### BRIEF
Could you report every line from the entries that includes the word "NHiPr"?

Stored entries
[Start of Attachment]
First-principles data

[transition-state theory on CCSD(T)//ωB97M-V] gas-phase reaction Zr(NMe2)3(StBu) → Zr(NMe2)3(SH) + Me2C=CH2 (remark: not checked against measurements): log10 of the high-pressure-limit rate constant in s⁻¹ at 200 °C = -12.3, log10 of the high-pressure-limit rate constant in s⁻¹ at 300 °C = -7.7, log10 of the high-pressure-limit rate constant in s⁻¹ at 400 °C = -4.4
[transition-state theory on ωB97M(2)//PBE0-D3(BJ)] the gas-phase reaction GeCl3(NiPr2) → GeCl3(NHiPr) + propene (remark: not checked against measurements): log10 of the high-pressure-limit rate constant in s⁻¹ at 200 °C = -17.4, log10 of the high-pressure-limit rate constant in s⁻¹ at 300 °C = -12.0, log10 of the high-pressure-limit rate constant in s⁻¹ at 400 °C = -8.1
[transition-state theory on CCSD(T)//PBE0-D3(BJ)] gas-phase reaction Se(NEtMe)2 → SeH(NEtMe) + MeN=CHMe (remark: not checked against measurements): log10 of the high-pressure-limit rate constant in s⁻¹ at 200 °C = -6.7, log10 of the high-pressure-limit rate constant in s⁻¹ at 300 °C = -3.1, log10 of the high-pressure-limit rate constant in s⁻¹ at 400 °C = -0.6
[transition-state theory on PBE0-D3(BJ)//ωB97M-V] gas-phase reaction BMe2(nPr) → BHMe2 + propene (remark: not checked against measurements; the saddle lies below the separated products): log10 of the high-pressure-limit rate constant in s⁻¹ at 200 °C = -2.1, log10 of the high-pressure-limit rate constant in s⁻¹ at 300 °C = 0.4, log10 of the high-pressure-limit rate constant in s⁻¹ at 400 °C = 2.3
[transition-state theory on ωB97M-V//PBE0-D3(BJ)] the gas-phase reaction Sn(NEtMe)4 → Sn(NHMe)(NEtMe)3 + C2H4 (remark: not checked against measurements): log10 of the high-pressure-limit rate constant in s⁻¹ at 200 °C = -16.2, log10 of the high-pressure-limit rate constant in s⁻¹ at 300 °C = -11.0, log10 of the high-pressure-limit rate constant in s⁻¹ at 400 °C = -7.4
[transition-state theory on r²SCAN-D4//PBE0-D3(BJ)] gas-phase reaction Nb(NtBu)(NEt2)3 → Nb(NtBu)(NHEt)(NEt2)2 + C2H4 (remark: not checked against measurements): log10 of the high-pressure-limit rate constant in s⁻¹ at 200 °C = -15.7, log10 of the high-pressure-limit rate constant in s⁻¹ at 300 °C = -10.6, log10 of the high-pressure-limit rate constant in s⁻¹ at 400 °C = -7.0
[transition-state theory on PBE0-D3(BJ)] gas-phase reaction Al(NEtMe)3 → AlH(NEtMe)2 + MeN=CHMe (remark: not checked against measurements; the saddle lies below the separated products): log10 of the high-pressure-limit rate constant in s⁻¹ at 200 °C = -3.6, log10 of the high-pressure-limit rate constant in s⁻¹ at 300 °C = -0.7, log10 of the high-pressure-limit rate constant in s⁻¹ at 400 °C = 1.3
[transition-state theory on ωB97M-V//PBE0-D3(BJ)] gas-phase reaction Ga(tBu)3 → GaH(tBu)2 + Me2C=CH2 (remark: not checked against measurements): log10 of the high-pressure-limit rate constant in s⁻¹ at 200 °C = -2.9, log10 of the high-pressure-limit rate constant in s⁻¹ at 300 °C = 0.0, log10 of the high-pressure-limit rate constant in s⁻¹ at 400 °C = 2.0
[transition-state theory on ωB97M(2)//PBE0-D3(BJ)] gas-phase reaction BiH2(NHtBu) → BiH + tBuNH2 (remark: not checked against measurements; the products need a change of spin): log10 of the high-pressure-limit rate constant in s⁻¹ at 200 °C = -2.7, log10 of the high-pressure-limit rate constant in s⁻¹ at 300 °C = 0.1, log10 of the high-pressure-limit rate constant in s⁻¹ at 400 °C = 2.1
[transition-state theory on ωB97M(2)//PBE0-D3(BJ)] gas-phase reaction GeEtCl3 → GeHCl3 + C2H4 (remark: not checked against measurements): log10 of the high-pressure-limit rate constant in s⁻¹ at 200 °C = -28.4, log10 of the high-pressure-limit rate constant in s⁻¹ at 300 °C = -21.2, log10 of the high-pressure-limit rate constant in s⁻¹ at 400 °C = -16.1
[transition-state theory on ωB97M(2)//PBE0-D3(BJ)] gas-phase reaction Pb(OMe)4 → PbH(OMe)3 + HCHO (remark: not checked against measurements): log10 of the high-pressure-limit rate constant in s⁻¹ at 200 °C = -8.5, log10 of the high-pressure-limit rate constant in s⁻¹ at 300 °C = -4.7, log10 of the high-pressure-limit rate constant in s⁻¹ at 400 °C = -2.0
[transition-state theory on ωB97M(2)//PBE0-D3(BJ)] gas-phase reaction La(NMe2)3 → LaH(NMe2)2 + MeN=CH2 (remark: not checked against measurements; the saddle lies below the separated products): log10 of the high-pressure-limit rate constant in s⁻¹ at 200 °C = -1.7, log10 of the high-pressure-limit rate constant in s⁻¹ at 300 °C = 2.1, log10 of the high-pressure-limit rate constant in s⁻¹ at 400 °C = 4.7
[transition-state theory on r²SCAN-D4//PBE0-D3(BJ)] the gas-phase reaction V(NiPr2)4 → V(NHiPr)(NiPr2)3 + propene (remark: not checked against measurements): log10 of the high-pressure-limit rate constant in s⁻¹ at 200 °C = -18.1, log10 of the high-pressure-limit rate constant in s⁻¹ at 300 °C = -12.6, log10 of the high-pressure-limit rate constant in s⁻¹ at 400 °C = -8.8
[transition-state theory on ωB97M(2)//PBE0-D3(BJ)] gas-phase reaction Zr(NMe2)3(NEtMe) → ZrH(NMe2)3 + MeN=CHMe (remark: not checked against measurements; the saddle lies below the separated products): log10 of the high-pressure-limit rate constant in s⁻¹ at 200 °C = -5.0, log10 of the high-pressure-limit rate constant in s⁻¹ at 300 °C = -1.9, log10 of the high-pressure-limit rate constant in s⁻¹ at 400 °C = 0.4
[transition-state theory on ωB97M(2)//PBE0-D3(BJ)] gas-phase reaction ZnCl(OiPr) → ZnHCl + Me2CO (remark: not checked against measurements): log10 of the high-pressure-limit rate constant in s⁻¹ at 200 °C = -2.2, log10 of the high-pressure-limit rate constant in s⁻¹ at 300 °C = 0.6, log10 of the high-pressure-limit rate constant in s⁻¹ at 400 °C = 2.5
[transition-state theory on PBE0-D3(BJ)] gas-phase reaction TeH(iBu) → Te + isobutane (remark: not checked against measurements; the products need a change of spin): log10 of the high-pressure-limit rate constant in s⁻¹ at 200 °C = -4.3, log10 of the high-pressure-limit rate constant in s⁻¹ at 300 °C = -1.3, log10 of the high-pressure-limit rate constant in s⁻¹ at 400 °C = 0.9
[End of Attachment]
### EXERCISE OUTPUT
[transition-state theory on ωB97M(2)//PBE0-D3(BJ)] the gas-phase reaction GeCl3(NiPr2) → GeCl3(NHiPr) + propene (remark: not checked against measurements): log10 of the high-pressure-limit rate constant in s⁻¹ at 200 °C = -17.4, log10 of the high-pressure-limit rate constant in s⁻¹ at 300 °C = -12.0, log10 of the high-pressure-limit rate constant in s⁻¹ at 400 °C = -8.1
[transition-state theory on r²SCAN-D4//PBE0-D3(BJ)] the gas-phase reaction V(NiPr2)4 → V(NHiPr)(NiPr2)3 + propene (remark: not checked against measurements): log10 of the high-pressure-limit rate constant in s⁻¹ at 200 °C = -18.1, log10 of the high-pressure-limit rate constant in s⁻¹ at 300 °C = -12.6, log10 of the high-pressure-limit rate constant in s⁻¹ at 400 °C = -8.8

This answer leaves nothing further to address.